Note each line in the data below that holds "size", and copy it.
:: EXERCISE MATERIAL
Machine-learning estimates, not calculations

## C40 NbGe2(0001) on top of tetragonal MoO2(101)
ML-r2SCAN+rVV10 results
work of separation: 2.12 J/m2

## hexagonal NbB2(0001) on top of hexagonal Ho(0001)
ML-r2SCAN+rVV10 results
work of separation: 4.46 J/m2

## P42/mnm MoO2(100) on P4mm BaTiO3(100)
ML-r2SCAN+rVV10 results
remark: this method failed a lab check: work of separation
work of separation: 1.03 J/m2

## Fd-3m LuIr2(100) on Fd-3m LaNi2(110)
ML-r2SCAN+rVV10 results
work of separation: 3.53 J/m2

Approximate values: calculated results with some random noise added.

Estimated migration barrier in the (0 0 1) plane for migration of the calcium interstitial in 4H-SiC (doubly positive) (approximate HSE06 hybrid DFT): about 3.29 eV.
Note on migration of the chlorine interstitial in zinc-blende ZnTe (singly negative): ΔE_m for 3D migration with approximate r2SCAN meta-GGA is about 1.58 eV.
As for migration of the nitrogen interstitial in ordered zinc-blende Si₀.₅Ge₀.₅ (singly negative), the ΔE_m for 3D migration with approximate HSE06 hybrid DFT comes out at 1.34 eV.
The approximate HSE06 hybrid DFT value of the migration barrier E_m in the [0 0 1] direction for migration of the hafnium interstitial in rutile TiO₂ (net charge +4) (remark: In r2SCAN a form with the displaced host atom further from the guest, or the host further rearranged, lies up to 0.6 eV below the lowest compact form) is 1.6 eV.
Method: approximate HSE06 hybrid DFT; property: ΔE_m for 3D migration; structure: migration of the gold interstitial in zinc-blende GaSb (singly positive); value: 0.44 eV.
For migration of the tantalum interstitial in zinc-blende ZnSe (doubly positive, unpaired electrons: 3) (remark: If the spin changes on the way, to 1 unpaired electrons, the barrier in r2SCAN could be as low as 1.30 eV), the ΔE_m for 3D migration expected from approximate r2SCAN meta-GGA is about 1.6 eV.
What does approximate HSE06 hybrid DFT give for the migration barrier in the (0 0 1) plane of diffusion of the Sn_La-V_La complex in hexagonal La₂O₃ (doubly negative)? about 1.1 eV.
Our approximate r2SCAN meta-GGA estimate of the migration barrier in the (0 0 1) plane for migration of the tantalum interstitial in tetragonal SnO (triply positive) (remark: r2SCAN's barrier changed by +0.70 eV from the smaller supercell to the larger, so it may not be converged in the cell's size) is about 1.72 eV.
The approximate HSE06 hybrid DFT number for the migration barrier in the (0 0 1) plane of diffusion of the Cl_S-V_S complex in bulk 2H-MoS₂ (singly positive) (remark: In r2SCAN, at the highest saddle, a mostly empty level lies below the host's valence edge, so the defect may not quite hold this charge there) is 3.4 eV.
System: migration of the oxygen interstitial in zinc-blende GaP (net charge 0); functional: approximate r2SCAN meta-GGA; ΔE_m for 3D migration: 1.35 eV.
As for migration of the hydrogen interstitial in zircon-type ZrSiO₄ (singly negative), the ΔE_m for 3D migration with approximate HSE06 hybrid DFT comes out at 0.16 eV.
At the approximate HSE06 hybrid DFT level, the ΔE_m for 3D migration for migration of the nitrogen interstitial in α-quartz GeO₂ (singly negative) is about 1.84 eV.
The table lists the approximate r2SCAN meta-GGA ΔE_m for 3D migration for migration of the iron interstitial in zinc-blende ZnSe (doubly positive, unpaired electrons: 4) as 0.10 eV.
Q: What is the approximate HSE06 hybrid DFT ΔE_m for 3D migration for diffusion of the Sb_Si-V_Si complex in 3C-SiC (net charge 0, unpaired electrons: 1)? A: 5.11 eV.
For reference, the approximate r2SCAN meta-GGA ΔE_m for 3D migration for Sr migration by the vacancy mechanism in SnO2 (P42/mnm, rutile, on Sn's site, paired with a vacancy of Sn, charge -6) (remark: The guest and the vacancy have formal charges of one sign, so they may repel, and be kept together only by the definition) is about 2.9 eV.
Note on P migration by the interstitial mechanism in Al2O3 (R-3c, corundum, charge +5) (remark: r2SCAN's barrier changed by +0.91 eV from the smaller supercell to the larger, so it may not be converged in the cell's size): ΔE_m for 3D migration with approximate r2SCAN meta-GGA is 3.50 eV.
::::
» EXERCISE ANSWER
Our approximate r2SCAN meta-GGA estimate of the migration barrier in the (0 0 1) plane for migration of the tantalum interstitial in tetragonal SnO (triply positive) (remark: r2SCAN's barrier changed by +0.70 eV from the smaller supercell to the larger, so it may not be converged in the cell's size) is about 1.72 eV.
Note on P migration by the interstitial mechanism in Al2O3 (R-3c, corundum, charge +5) (remark: r2SCAN's barrier changed by +0.91 eV from the smaller supercell to the larger, so it may not be converged in the cell's size): ΔE_m for 3D migration with approximate r2SCAN meta-GGA is 3.50 eV.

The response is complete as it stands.